What is required » Take the entries below and print only the lines from the one with "Si 7.665 3.9 10.413" through the one with "Si 3.775 9.7 14.338", exactly as they stand, both ends included.

[Saved data entries]
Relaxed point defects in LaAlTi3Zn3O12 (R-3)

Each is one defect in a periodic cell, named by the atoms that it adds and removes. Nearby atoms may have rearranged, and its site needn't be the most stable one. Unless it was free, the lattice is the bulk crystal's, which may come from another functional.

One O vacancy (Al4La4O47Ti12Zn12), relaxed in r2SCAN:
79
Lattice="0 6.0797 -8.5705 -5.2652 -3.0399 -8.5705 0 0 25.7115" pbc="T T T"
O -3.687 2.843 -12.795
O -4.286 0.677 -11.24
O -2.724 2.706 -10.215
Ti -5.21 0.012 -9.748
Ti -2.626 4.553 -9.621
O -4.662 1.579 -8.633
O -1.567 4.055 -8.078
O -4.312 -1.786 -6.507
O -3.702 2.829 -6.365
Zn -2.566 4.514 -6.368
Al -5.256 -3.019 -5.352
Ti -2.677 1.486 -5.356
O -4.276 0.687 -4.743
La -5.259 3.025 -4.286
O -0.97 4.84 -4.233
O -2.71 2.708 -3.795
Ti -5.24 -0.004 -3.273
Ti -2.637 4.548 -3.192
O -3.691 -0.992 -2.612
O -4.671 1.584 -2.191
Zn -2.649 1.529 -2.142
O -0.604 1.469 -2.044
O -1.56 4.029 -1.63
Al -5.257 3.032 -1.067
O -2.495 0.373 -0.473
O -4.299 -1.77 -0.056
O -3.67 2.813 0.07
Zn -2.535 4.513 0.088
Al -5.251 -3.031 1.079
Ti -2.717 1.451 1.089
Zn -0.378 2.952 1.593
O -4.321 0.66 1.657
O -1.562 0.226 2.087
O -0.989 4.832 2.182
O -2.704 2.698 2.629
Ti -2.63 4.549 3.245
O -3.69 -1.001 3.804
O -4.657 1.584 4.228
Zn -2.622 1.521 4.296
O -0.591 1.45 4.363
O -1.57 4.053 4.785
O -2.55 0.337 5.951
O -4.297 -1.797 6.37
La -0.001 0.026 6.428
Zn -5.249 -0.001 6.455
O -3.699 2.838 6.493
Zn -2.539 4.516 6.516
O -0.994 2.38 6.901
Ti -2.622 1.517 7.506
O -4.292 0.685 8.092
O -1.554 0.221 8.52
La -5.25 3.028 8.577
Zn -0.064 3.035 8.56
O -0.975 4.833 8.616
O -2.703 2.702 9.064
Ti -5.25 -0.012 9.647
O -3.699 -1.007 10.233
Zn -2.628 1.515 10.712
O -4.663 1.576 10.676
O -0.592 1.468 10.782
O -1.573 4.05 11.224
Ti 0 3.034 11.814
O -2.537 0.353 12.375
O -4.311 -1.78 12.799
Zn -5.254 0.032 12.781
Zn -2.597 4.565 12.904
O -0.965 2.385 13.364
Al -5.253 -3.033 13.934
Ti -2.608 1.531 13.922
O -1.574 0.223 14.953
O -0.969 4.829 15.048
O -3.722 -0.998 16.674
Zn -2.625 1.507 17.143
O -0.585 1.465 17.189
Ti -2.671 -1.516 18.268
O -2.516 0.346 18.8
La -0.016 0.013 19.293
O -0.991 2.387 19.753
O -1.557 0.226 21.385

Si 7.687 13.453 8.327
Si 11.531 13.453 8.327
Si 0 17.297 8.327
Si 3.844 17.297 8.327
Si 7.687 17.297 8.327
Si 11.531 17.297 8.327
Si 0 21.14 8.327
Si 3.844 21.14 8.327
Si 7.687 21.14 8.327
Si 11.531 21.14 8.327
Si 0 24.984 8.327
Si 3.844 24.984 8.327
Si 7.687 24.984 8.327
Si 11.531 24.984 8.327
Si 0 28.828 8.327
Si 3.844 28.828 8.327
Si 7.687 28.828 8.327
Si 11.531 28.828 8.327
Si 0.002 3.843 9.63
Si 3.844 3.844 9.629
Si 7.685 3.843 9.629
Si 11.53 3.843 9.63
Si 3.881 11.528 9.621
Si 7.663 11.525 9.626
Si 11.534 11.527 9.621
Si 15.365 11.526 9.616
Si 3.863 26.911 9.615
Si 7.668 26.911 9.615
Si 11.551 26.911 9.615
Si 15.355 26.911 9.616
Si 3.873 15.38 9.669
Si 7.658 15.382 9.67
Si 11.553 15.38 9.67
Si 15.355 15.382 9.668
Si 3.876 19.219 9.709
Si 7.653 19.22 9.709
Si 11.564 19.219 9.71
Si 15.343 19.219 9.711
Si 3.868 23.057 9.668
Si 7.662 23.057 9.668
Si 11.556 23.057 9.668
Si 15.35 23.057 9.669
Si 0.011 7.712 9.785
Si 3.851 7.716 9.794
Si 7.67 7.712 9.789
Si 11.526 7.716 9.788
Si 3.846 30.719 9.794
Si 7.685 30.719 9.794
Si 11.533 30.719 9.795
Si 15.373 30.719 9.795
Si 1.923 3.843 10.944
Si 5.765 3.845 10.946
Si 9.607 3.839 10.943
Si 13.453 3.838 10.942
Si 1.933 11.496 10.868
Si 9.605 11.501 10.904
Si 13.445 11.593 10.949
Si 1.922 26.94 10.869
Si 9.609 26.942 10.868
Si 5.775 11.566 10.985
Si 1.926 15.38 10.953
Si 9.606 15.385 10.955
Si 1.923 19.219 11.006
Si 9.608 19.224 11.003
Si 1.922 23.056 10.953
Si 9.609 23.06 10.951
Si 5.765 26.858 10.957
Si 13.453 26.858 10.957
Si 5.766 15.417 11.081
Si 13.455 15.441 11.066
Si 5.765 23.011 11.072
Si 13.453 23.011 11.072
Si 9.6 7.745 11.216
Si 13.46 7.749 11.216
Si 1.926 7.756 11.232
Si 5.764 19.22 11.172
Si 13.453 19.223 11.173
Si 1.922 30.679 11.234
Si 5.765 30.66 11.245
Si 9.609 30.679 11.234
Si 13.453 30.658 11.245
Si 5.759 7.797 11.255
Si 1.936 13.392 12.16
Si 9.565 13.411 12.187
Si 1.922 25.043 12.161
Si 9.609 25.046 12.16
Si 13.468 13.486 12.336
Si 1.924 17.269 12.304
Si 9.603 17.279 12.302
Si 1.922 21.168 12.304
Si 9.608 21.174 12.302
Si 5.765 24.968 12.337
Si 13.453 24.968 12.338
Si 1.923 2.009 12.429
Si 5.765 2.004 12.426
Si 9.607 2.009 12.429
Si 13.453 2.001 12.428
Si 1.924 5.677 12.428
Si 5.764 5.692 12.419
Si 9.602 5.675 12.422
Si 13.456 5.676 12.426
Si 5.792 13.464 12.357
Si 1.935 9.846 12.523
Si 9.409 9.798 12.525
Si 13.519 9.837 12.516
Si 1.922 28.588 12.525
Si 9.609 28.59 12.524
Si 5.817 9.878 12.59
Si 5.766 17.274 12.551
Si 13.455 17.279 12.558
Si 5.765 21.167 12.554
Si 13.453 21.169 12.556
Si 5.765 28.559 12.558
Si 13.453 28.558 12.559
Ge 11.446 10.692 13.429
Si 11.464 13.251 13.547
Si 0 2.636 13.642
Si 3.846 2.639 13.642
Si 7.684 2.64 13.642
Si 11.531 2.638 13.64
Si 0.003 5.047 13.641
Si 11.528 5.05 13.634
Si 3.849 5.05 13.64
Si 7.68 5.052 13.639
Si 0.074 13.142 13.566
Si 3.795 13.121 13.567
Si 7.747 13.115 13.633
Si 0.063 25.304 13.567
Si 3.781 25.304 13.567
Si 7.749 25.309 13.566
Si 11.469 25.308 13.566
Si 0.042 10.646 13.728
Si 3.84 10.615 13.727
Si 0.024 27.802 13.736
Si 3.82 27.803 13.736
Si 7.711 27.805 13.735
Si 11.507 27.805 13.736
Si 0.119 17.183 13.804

...

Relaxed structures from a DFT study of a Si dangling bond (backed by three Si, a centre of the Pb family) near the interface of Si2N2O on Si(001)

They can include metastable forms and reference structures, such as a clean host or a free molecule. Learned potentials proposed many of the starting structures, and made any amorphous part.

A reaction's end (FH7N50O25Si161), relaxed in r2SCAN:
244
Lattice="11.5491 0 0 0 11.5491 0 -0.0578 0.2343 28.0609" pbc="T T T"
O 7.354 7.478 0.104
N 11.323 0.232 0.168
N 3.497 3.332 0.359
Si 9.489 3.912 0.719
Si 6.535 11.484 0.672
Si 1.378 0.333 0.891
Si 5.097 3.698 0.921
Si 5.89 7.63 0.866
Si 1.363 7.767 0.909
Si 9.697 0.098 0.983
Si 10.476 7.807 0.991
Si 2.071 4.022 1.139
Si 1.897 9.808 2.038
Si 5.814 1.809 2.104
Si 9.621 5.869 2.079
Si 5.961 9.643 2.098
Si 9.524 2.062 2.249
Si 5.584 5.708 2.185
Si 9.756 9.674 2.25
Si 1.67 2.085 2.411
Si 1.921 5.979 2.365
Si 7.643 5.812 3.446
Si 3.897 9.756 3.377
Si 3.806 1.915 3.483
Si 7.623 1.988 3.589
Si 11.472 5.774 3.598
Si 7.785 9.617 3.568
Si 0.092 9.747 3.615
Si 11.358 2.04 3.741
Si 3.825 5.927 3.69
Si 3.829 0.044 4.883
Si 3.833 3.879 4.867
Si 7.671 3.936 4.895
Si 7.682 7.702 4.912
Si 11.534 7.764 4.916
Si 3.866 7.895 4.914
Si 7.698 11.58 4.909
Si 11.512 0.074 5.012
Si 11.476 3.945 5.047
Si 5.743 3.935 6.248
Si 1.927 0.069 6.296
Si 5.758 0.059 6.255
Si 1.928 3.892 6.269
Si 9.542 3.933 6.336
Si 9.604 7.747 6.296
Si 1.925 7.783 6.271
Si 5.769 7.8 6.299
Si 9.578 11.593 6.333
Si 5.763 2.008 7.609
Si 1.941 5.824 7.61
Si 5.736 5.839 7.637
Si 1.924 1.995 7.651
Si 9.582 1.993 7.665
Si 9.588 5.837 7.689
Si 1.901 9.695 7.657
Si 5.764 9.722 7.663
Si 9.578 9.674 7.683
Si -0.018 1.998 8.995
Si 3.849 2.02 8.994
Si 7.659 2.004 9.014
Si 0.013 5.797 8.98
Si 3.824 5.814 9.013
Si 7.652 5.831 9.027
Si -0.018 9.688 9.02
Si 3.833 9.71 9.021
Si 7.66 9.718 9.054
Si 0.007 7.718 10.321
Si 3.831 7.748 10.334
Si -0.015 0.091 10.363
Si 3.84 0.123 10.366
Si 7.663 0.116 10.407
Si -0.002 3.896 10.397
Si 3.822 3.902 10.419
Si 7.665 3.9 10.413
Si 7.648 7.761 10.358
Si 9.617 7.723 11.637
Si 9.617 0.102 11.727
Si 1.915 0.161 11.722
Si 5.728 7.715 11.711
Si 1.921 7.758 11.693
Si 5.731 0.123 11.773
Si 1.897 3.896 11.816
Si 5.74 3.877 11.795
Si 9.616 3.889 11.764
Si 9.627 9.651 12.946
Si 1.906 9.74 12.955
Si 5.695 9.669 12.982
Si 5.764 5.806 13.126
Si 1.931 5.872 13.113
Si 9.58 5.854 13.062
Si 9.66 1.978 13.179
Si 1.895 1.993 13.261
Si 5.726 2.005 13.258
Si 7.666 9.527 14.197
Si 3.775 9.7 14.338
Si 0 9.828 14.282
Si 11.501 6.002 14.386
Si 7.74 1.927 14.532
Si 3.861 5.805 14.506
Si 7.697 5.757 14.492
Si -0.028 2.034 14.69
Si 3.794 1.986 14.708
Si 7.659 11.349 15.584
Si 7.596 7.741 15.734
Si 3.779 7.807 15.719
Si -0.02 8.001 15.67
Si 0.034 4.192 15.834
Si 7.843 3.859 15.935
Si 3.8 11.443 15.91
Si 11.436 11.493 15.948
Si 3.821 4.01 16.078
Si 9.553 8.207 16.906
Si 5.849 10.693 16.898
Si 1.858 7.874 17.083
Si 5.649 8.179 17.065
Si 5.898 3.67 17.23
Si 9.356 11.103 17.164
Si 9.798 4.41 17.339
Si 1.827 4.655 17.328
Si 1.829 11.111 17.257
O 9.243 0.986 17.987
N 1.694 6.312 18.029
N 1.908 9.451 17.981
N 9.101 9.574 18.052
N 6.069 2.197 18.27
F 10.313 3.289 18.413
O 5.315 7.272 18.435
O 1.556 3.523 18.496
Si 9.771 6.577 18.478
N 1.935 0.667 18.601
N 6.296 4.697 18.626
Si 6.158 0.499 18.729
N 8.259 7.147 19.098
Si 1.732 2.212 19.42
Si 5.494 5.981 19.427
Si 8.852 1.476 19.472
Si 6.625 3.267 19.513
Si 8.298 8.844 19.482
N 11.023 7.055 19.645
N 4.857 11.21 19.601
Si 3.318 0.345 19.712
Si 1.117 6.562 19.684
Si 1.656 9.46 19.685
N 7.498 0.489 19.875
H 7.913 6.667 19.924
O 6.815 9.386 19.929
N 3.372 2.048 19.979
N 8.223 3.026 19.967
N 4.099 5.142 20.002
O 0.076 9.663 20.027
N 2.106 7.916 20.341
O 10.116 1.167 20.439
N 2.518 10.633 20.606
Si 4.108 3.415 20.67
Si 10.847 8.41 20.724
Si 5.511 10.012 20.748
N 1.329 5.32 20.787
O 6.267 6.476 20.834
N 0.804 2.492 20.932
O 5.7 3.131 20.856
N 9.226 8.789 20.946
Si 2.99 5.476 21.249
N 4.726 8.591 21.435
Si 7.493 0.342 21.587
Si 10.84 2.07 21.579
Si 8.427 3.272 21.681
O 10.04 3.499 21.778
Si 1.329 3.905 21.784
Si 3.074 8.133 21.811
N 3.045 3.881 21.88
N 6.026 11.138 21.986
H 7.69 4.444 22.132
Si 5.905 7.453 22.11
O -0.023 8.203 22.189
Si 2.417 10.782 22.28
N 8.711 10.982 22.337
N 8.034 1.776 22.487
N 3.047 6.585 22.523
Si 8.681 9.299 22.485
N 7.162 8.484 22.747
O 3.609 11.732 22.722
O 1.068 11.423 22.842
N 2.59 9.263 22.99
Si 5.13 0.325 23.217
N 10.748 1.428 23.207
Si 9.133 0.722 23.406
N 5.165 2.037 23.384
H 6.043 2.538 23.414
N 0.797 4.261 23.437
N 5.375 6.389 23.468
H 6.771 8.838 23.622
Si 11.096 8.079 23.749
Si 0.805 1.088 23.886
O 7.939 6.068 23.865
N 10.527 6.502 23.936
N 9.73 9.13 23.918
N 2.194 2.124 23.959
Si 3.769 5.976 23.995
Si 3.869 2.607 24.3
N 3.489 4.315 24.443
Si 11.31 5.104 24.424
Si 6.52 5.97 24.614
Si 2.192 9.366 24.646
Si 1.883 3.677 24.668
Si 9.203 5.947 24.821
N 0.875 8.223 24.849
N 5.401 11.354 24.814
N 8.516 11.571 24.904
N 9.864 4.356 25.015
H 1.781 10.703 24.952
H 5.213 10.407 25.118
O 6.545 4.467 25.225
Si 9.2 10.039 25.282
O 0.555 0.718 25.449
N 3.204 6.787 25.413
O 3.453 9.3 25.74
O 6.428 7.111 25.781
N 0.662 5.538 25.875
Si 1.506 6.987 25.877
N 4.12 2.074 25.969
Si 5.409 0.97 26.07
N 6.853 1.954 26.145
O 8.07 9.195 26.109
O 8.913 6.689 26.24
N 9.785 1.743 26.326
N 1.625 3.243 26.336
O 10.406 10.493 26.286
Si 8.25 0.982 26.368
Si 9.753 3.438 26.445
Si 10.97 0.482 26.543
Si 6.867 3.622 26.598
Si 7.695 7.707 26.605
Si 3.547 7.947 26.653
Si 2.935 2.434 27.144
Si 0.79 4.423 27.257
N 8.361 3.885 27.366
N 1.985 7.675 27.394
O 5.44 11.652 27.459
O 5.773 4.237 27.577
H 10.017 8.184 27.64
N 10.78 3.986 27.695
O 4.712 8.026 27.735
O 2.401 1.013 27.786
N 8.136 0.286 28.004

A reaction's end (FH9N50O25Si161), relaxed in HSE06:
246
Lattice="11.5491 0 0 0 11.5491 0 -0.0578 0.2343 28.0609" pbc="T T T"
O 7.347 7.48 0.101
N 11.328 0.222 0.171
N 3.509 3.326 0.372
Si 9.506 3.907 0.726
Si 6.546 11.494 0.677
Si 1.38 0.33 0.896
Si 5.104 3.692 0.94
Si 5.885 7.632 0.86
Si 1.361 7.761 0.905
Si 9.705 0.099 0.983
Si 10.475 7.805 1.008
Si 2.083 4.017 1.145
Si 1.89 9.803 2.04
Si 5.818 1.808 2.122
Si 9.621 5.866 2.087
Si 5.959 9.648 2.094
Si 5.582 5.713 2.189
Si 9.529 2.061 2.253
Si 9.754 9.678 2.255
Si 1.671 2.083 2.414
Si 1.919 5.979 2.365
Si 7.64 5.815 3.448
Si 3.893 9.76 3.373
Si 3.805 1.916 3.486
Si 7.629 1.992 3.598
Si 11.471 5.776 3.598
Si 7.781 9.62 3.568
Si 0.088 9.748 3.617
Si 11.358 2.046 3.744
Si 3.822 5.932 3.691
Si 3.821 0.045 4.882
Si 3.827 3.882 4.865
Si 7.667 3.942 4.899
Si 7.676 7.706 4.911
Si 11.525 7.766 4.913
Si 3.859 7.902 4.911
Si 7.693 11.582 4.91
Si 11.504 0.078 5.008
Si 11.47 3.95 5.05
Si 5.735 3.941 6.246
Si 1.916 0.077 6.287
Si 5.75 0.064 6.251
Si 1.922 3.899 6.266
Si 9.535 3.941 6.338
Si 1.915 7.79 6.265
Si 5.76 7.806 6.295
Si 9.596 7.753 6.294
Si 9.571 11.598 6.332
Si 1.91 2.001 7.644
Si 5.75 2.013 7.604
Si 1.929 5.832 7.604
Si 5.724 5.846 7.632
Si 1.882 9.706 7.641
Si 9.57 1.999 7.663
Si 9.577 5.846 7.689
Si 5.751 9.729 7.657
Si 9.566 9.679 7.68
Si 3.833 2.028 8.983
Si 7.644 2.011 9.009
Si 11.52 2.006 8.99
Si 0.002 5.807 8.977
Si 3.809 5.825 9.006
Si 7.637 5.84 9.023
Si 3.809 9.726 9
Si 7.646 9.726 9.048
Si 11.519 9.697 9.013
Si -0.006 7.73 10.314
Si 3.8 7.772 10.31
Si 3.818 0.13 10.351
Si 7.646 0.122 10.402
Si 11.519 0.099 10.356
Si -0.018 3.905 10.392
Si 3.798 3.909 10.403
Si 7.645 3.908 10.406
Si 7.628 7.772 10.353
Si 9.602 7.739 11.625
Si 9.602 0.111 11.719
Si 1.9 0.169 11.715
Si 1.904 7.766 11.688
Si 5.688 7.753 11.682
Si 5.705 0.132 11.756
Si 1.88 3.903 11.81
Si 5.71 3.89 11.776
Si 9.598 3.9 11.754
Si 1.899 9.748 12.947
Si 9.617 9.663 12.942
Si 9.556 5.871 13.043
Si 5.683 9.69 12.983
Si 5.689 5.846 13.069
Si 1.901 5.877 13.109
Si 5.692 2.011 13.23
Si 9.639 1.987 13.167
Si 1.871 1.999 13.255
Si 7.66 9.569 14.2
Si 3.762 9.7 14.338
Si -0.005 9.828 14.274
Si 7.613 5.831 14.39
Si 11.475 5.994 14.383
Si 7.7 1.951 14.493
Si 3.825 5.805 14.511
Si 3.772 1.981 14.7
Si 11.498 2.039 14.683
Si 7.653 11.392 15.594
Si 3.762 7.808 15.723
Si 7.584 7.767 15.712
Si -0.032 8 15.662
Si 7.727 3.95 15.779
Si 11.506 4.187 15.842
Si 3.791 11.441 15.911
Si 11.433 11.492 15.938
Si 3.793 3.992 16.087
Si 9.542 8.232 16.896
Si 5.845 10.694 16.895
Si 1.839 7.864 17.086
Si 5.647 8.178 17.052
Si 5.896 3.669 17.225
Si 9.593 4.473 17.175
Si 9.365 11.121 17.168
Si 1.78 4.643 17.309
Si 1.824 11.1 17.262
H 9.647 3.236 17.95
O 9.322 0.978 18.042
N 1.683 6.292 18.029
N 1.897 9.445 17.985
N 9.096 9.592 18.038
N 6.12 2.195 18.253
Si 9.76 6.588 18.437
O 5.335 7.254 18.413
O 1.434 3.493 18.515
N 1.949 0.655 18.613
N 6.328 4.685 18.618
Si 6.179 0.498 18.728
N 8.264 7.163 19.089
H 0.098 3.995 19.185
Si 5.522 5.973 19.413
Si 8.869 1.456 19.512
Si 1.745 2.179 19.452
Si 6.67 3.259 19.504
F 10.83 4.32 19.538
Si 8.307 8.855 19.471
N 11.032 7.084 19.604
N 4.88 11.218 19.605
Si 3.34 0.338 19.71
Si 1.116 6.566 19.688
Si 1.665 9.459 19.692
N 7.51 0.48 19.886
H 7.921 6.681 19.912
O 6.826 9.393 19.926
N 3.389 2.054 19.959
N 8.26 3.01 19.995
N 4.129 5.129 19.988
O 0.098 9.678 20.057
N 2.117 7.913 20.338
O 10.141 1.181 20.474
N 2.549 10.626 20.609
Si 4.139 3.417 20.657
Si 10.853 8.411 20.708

Solved problem »
Si 7.665 3.9 10.413
Si 7.648 7.761 10.358
Si 9.617 7.723 11.637
Si 9.617 0.102 11.727
Si 1.915 0.161 11.722
Si 5.728 7.715 11.711
Si 1.921 7.758 11.693
Si 5.731 0.123 11.773
Si 1.897 3.896 11.816
Si 5.74 3.877 11.795
Si 9.616 3.889 11.764
Si 9.627 9.651 12.946
Si 1.906 9.74 12.955
Si 5.695 9.669 12.982
Si 5.764 5.806 13.126
Si 1.931 5.872 13.113
Si 9.58 5.854 13.062
Si 9.66 1.978 13.179
Si 1.895 1.993 13.261
Si 5.726 2.005 13.258
Si 7.666 9.527 14.197
Si 3.775 9.7 14.338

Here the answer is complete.